▶ WORK ORDER
In the entries that follow, the line with "Hf 7.573 6.656 23.332" opens the range and the line with "O 2.403 7.229 32.266" closes it; repeat that range exactly, both lines included.

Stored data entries
========================

O 4.416 8.508 30.916
O 0.911 9.366 30.884
O 5.857 2.482 31.255
Hf 7.923 3.251 31.402
O 1.937 0.857 31.609
O 1.075 3.689 31.7
Si 10.594 4.49 32.027
Si 7.717 8.423 31.951
O 3.528 3.407 32.057
O 7.064 4.925 32.097
Hf 11.166 7.871 32.145
O 9.178 7.864 32.195
O 9.887 0.101 32.285
O 2.41 7.225 32.266
O 7.472 9.969 32.331
Si 4.83 2.599 32.521
Hf 2.531 5.2 32.468
O 7.841 1.728 32.65
O 11.257 5.826 32.628
O 3.196 9.853 32.719
O 6.522 7.599 32.776
Si 8.422 0.261 32.938
O 4.235 1.128 32.888
Si 2.725 0.488 33.005
O 4.741 5.97 32.964
Hf 4.06 7.971 32.977
Si 6.389 5.95 33.111
O 9.825 3.606 33.174
O 5.428 3.299 33.865
O 11.189 8.707 33.941
O 1.895 0.819 34.312
O 2.449 5.212 34.428
O 7.207 5.832 34.517
O 8.272 0.071 34.559
Si 10.002 3.438 34.829
O 3.421 7.629 34.83
O 11.513 2.889 35.229
O 8.803 2.493 35.31
O 9.27 7.447 35.258
O 3.492 2.518 35.364
Si 5.116 2.778 35.393
O 9.626 4.895 35.405
Si 2.454 6.461 35.449
Si 10.76 8.127 35.374
O 6.207 1.559 35.53
Si 1.965 1.938 35.494
Si 8.48 6.058 35.511
Si 7.818 1.231 35.584
O 11.837 6.982 35.74
O 5.446 3.78 36.637
O 10.809 9.207 36.616
O 1.918 1.185 36.926
O 2.883 5.896 36.911
O 7.818 6.037 36.992
O 8.138 0.755 37.083
H 5.846 9.588 37.165
O 4.115 7.884 37.9

A periodic cell (H3Hf33O130Si122, charge -1), relaxed in HSE06:
288
Lattice="10.8885 0 0 0 10.8885 0 1.0762 -0.3654 37.9438" pbc="T T T"
O 2.859 2.715 0.152
O 8.318 8.113 0.213
Si 9.231 3.634 0.313
Si 4.035 3.837 0.308
Si 9.454 9.271 0.286
Si 1.583 1.737 0.445
Si 2.003 7.056 0.393
Si 4.105 9.389 0.443
Si 7.222 6.951 0.526
Si 7.586 1.882 0.576
Si 2.824 0.055 1.632
Si 0.235 8.142 1.555
Si 8.476 0.038 1.704
Si 5.691 2.776 1.654
Si 8.353 5.299 1.726
Si 3.017 5.453 1.723
Si 10.901 2.813 1.765
Si 5.639 8.186 1.751
Si 4.275 1.385 2.973
Si 1.52 4.132 3.029
Si 9.759 6.761 2.966
Si 1.524 9.528 3.003
Si 7.037 9.58 3.036
Si 6.935 4.122 3.13
Si 4.335 6.798 3.127
Si 9.798 1.312 3.154
Si 2.907 2.738 4.35
Si 8.397 8.153 4.342
Si 5.628 0.028 4.372
Si 8.348 2.708 4.395
Si 0.205 5.481 4.414
Si 2.906 8.185 4.379
Si 5.638 5.459 4.52
Si 0.242 10.839 4.476
Si 9.723 4.085 5.747
Si 4.282 9.542 5.748
Si 1.597 1.368 5.769
Si 6.985 1.371 5.755
Si 4.234 4.077 5.779
Si 1.556 6.836 5.762
Si 7.048 6.833 5.786
Si 9.726 9.49 5.771
Si 2.944 0.018 7.14
Si 8.354 -0.006 7.087
Si 0.203 2.726 7.108
Si 5.627 2.727 7.11
Si 8.386 5.444 7.138
Si 2.899 5.467 7.115
Si 5.656 8.189 7.119
Si 11.084 8.154 7.141
Si 4.308 1.378 8.502
Si 9.707 1.358 8.452
Si 1.55 4.112 8.47
Si 6.989 4.08 8.472
Si 4.285 6.807 8.469
Si 9.735 6.802 8.515
Si 1.562 9.525 8.475
Si 7.02 9.548 8.483
Si 5.686 0.023 9.848
Si 11.048 -0.023 9.804
Si 8.337 2.704 9.828
Si 2.946 2.784 9.813
Si 5.639 5.443 9.836
Si 2.942 8.179 9.835
Si 11.089 5.44 9.865
Si 8.36 8.175 9.854
Si 1.553 1.377 11.049
Si 4.308 4.105 11.249
Si 9.674 4.081 11.174
Si 1.577 6.819 11.197
Si 6.978 6.814 11.197
Si 4.345 9.534 11.178
Si 9.698 9.536 11.242
Si 7.018 1.358 11.267
Si 2.958 0.086 12.38
Si 11.052 2.652 12.409
Si 8.329 5.462 12.55
Si 5.667 2.73 12.634
Si 2.959 5.516 12.584
Si 5.673 8.178 12.61
Si 11.101 8.174 12.555
Si 8.323 -0.041 12.673
Si 1.522 4.041 13.685
Si 1.661 9.606 13.726
Si 4.269 1.313 13.908
Si 9.775 1.323 13.907
Si 9.721 6.816 13.908
Si 7.003 4.122 14.003
Si 4.249 6.918 14.033
Si 6.997 9.477 14.13
Si 2.613 2.519 15.044
Si 10.923 5.179 15.04
Si 0.553 0.187 15.139
Si 8.715 2.969 15.164
Si 3.275 8.778 15.196
Si 5.09 10.399 15.207
Si 5.85 5.767 15.295
Si 8.236 7.846 15.444
O 1.558 1.394 15.583
O 9.829 4.085 15.647
O 7.055 6.767 15.752
H 0.813 5.798 16.134
O 3.031 3.33 16.392
O 8.165 2.203 16.502
O 11.202 10.261 16.549
H 5.363 -0.065 16.61
O 5.126 5.402 16.712
O 2.496 8.674 16.674
O 8.906 8.098 16.937
Si 1.288 9.38 17.516
Si 2.576 3.394 17.939
O 6.465 3.543 17.908
Si 7.859 2.726 17.998
O 10.036 5.936 17.997
O 1.061 4.002 18.078
Si 5.309 4.65 18.116
Si 9.789 7.526 18.181
O 11.226 8.265 18.204
O 9.215 3.497 18.48
O 2.652 1.917 18.566
O 3.818 4.216 18.614
Si 10.493 4.513 18.641
O 1.959 10.277 18.687
O 7.473 1.511 18.966
O 5.933 5.57 19.297
Si 2.054 0.775 19.519
O 9.024 7.776 19.622
O 11.439 1.276 19.897
O 6.656 10.096 19.985
O 10.701 4.742 20.216
Si 7.526 0.565 20.259
O 9.116 0.27 20.468
Si 6.372 5.202 20.813
O 2.92 0.614 20.868
Si 10.382 1.046 21.069
O 7.811 4.548 21.1
Si 9.194 8.004 21.221
Hf 5.989 8.815 21.308
O 5.265 4.183 21.451
O 6.367 6.677 21.507
O 7.058 1.231 21.645
O 10.353 8.96 21.626
O 3.239 5.786 21.683
Hf 9.706 4.482 21.833
O 10.028 2.431 21.908
O 4.144 8.252 21.88
O 7.848 8.574 22.039
O 9.307 6.59 22.065
O 2.843 3.175 22.187
Si 3.876 4.397 22.211
O 1.551 7.729 22.166
O 11.036 0.297 22.349
Si 3.012 7.216 22.384
O 5.409 10.278 22.589
Hf 3.128 1.061 22.782
Hf 0.692 9.257 23.145
O 11.269 4.824 23.161
Hf 7.573 6.656 23.332
O 2.589 9.983 23.29
Hf 6.572 0.871 23.537
O 4.882 1.957 23.584
O 1.578 1.841 23.731
O 6.465 5.035 23.836
O 3.831 4.63 23.863
Hf 10.431 1.565 23.968
O 8.4 2.006 24.013
O 8.848 4.889 23.954
O 3.347 7.241 24.055
O 5.876 7.633 24.051
Hf 4.438 9.222 24.144
Hf 1.836 3.852 24.194
Hf 10.417 6.053 24.746
O 11.455 7.85 24.675
O 10.634 10.634 24.749
O 8.721 7.459 24.792
O 6.216 10.179 24.906
Hf 7.491 3.631 25.03
Hf 5.039 5.942 25.005
O 3.708 0.348 25.079
O 11 3.084 25.274
O 6.569 1.701 25.536
O 1.37 5.506 25.467
Hf 4.531 2.206 25.723
O 2.709 3.025 25.904
O 5.576 4.028 25.937
Hf 2.152 7.336 26.028
O 3.705 8.795 26.041
O 6.694 6.288 26.342
O 3.749 6.047 26.518
O 8.604 9.787 26.535
O 9.782 6.017 26.62
Hf 6.82 -0.223 26.772
Hf 8.299 7.6 26.799
Hf 10.523 10.448 26.81
O 1.455 0.791 26.868
O 7.98 3.775 26.922
O 1.278 9.14 26.887
Hf 3.015 10.488 26.933
O 9.926 1.476 27.059
Hf 0.934 2.728 27.185
O 4.692 0.912 27.356
O 6.5 8.846 27.575
Hf 6.511 4.938 27.917
O 9.97 7.952 28.034
O 1.946 6.924 28.08
O 7.257 1.164 28.193
O 10.382 3.936 28.215
O 2.241 3.803 28.331
Hf 8.87 2.517 28.404
O 4.911 3.701 28.478
Hf 3.378 5.486 28.512
O 8.021 6.199 28.56
Hf 9.953 5.875 28.772
O 5.217 6.418 28.858
O 2.77 9.743 28.892
O 10.62 10.346 28.881
Hf 0.828 8.528 28.996
Hf 5.596 1.903 29.229
O 0.917 1.888 29.364
O 7.303 3.491 29.427
Hf 5.765 8.358 29.41
O 5.408 10.516 29.666
O 3.725 1.534 29.901
O 11.067 6.949 30.117
Hf 2.348 2.992 30.224
O 9.27 1.886 30.279
O 2.892 5.12 30.386
O 7.375 8.24 30.39
Hf 3.611 10.396 30.545
Hf 10.89 0.501 30.604
O 9.548 4.66 30.784
O 4.412 8.51 30.905
O 0.891 9.372 30.897
O 5.85 2.516 31.255
Hf 7.934 3.263 31.433
O 1.939 0.865 31.608
O 1.063 3.7 31.684
Si 10.582 4.503 32.011
Si 7.715 8.419 31.959
O 3.511 3.404 32.071
O 7.065 4.938 32.105
O 9.173 7.848 32.196
Hf 11.162 7.878 32.171
O 9.877 0.112 32.29
O 2.403 7.229 32.266
O 7.475 9.96 32.346
Si 4.827 2.61 32.529
Hf 2.52 5.203 32.485
O 7.811 1.71 32.625
O 11.251 5.829 32.628
O 3.2 9.855 32.701
O 6.506 7.602 32.766
O 4.243 1.123 32.859
Si 8.412 0.261 32.956
Si 2.732 0.489 33.005
O 4.73 5.971 32.96
Hf 4.055 7.971 32.984
O 9.779 3.608 33.12
Si 6.378 5.955 33.121
O 5.425 3.306 33.868
O 11.169 8.731 33.947
O 1.913 0.792 34.317
O 2.447 5.234 34.432
O 7.179 5.863 34.529
O 8.261 0.086 34.571
Si 9.986 3.448 34.812
O 3.413 7.643 34.824
O 11.514 2.88 35.099
O 8.75 2.527 35.233
O 3.478 2.531 35.332
O 9.622 4.937 35.301
O 9.249 7.477 35.254
Si 5.102 2.783 35.404
Si 10.74 8.151 35.389
O 6.187 1.558 35.525
Si 1.95 1.946 35.478
Si 8.474 6.076 35.509
Si 2.441 6.48 35.462
Si 7.806 1.255 35.598
O 11.823 7.002 35.722
O 5.428 3.787 36.64
O 10.798 9.221 36.628
O 1.903 1.208 36.91
O 2.869 5.92 36.916
O 7.841 6.026 36.993
O 8.15 0.824 37.093
H 5.822 9.594 37.172
O 4.093 7.896 37.91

========================

▶ ANSWER SPACE
Hf 7.573 6.656 23.332
O 2.589 9.983 23.29
Hf 6.572 0.871 23.537
O 4.882 1.957 23.584
O 1.578 1.841 23.731
O 6.465 5.035 23.836
O 3.831 4.63 23.863
Hf 10.431 1.565 23.968
O 8.4 2.006 24.013
O 8.848 4.889 23.954
O 3.347 7.241 24.055
O 5.876 7.633 24.051
Hf 4.438 9.222 24.144
Hf 1.836 3.852 24.194
Hf 10.417 6.053 24.746
O 11.455 7.85 24.675
O 10.634 10.634 24.749
O 8.721 7.459 24.792
O 6.216 10.179 24.906
Hf 7.491 3.631 25.03
Hf 5.039 5.942 25.005
O 3.708 0.348 25.079
O 11 3.084 25.274
O 6.569 1.701 25.536
O 1.37 5.506 25.467
Hf 4.531 2.206 25.723
O 2.709 3.025 25.904
O 5.576 4.028 25.937
Hf 2.152 7.336 26.028
O 3.705 8.795 26.041
O 6.694 6.288 26.342
O 3.749 6.047 26.518
O 8.604 9.787 26.535
O 9.782 6.017 26.62
Hf 6.82 -0.223 26.772
Hf 8.299 7.6 26.799
Hf 10.523 10.448 26.81
O 1.455 0.791 26.868
O 7.98 3.775 26.922
O 1.278 9.14 26.887
Hf 3.015 10.488 26.933
O 9.926 1.476 27.059
Hf 0.934 2.728 27.185
O 4.692 0.912 27.356
O 6.5 8.846 27.575
Hf 6.511 4.938 27.917
O 9.97 7.952 28.034
O 1.946 6.924 28.08
O 7.257 1.164 28.193
O 10.382 3.936 28.215
O 2.241 3.803 28.331
Hf 8.87 2.517 28.404
O 4.911 3.701 28.478
Hf 3.378 5.486 28.512
O 8.021 6.199 28.56
Hf 9.953 5.875 28.772
O 5.217 6.418 28.858
O 2.77 9.743 28.892
O 10.62 10.346 28.881
Hf 0.828 8.528 28.996
Hf 5.596 1.903 29.229
O 0.917 1.888 29.364
O 7.303 3.491 29.427
Hf 5.765 8.358 29.41
O 5.408 10.516 29.666
O 3.725 1.534 29.901
O 11.067 6.949 30.117
Hf 2.348 2.992 30.224
O 9.27 1.886 30.279
O 2.892 5.12 30.386
O 7.375 8.24 30.39
Hf 3.611 10.396 30.545
Hf 10.89 0.501 30.604
O 9.548 4.66 30.784
O 4.412 8.51 30.905
O 0.891 9.372 30.897
O 5.85 2.516 31.255
Hf 7.934 3.263 31.433
O 1.939 0.865 31.608
O 1.063 3.7 31.684
Si 10.582 4.503 32.011
Si 7.715 8.419 31.959
O 3.511 3.404 32.071
O 7.065 4.938 32.105
O 9.173 7.848 32.196
Hf 11.162 7.878 32.171
O 9.877 0.112 32.29
O 2.403 7.229 32.266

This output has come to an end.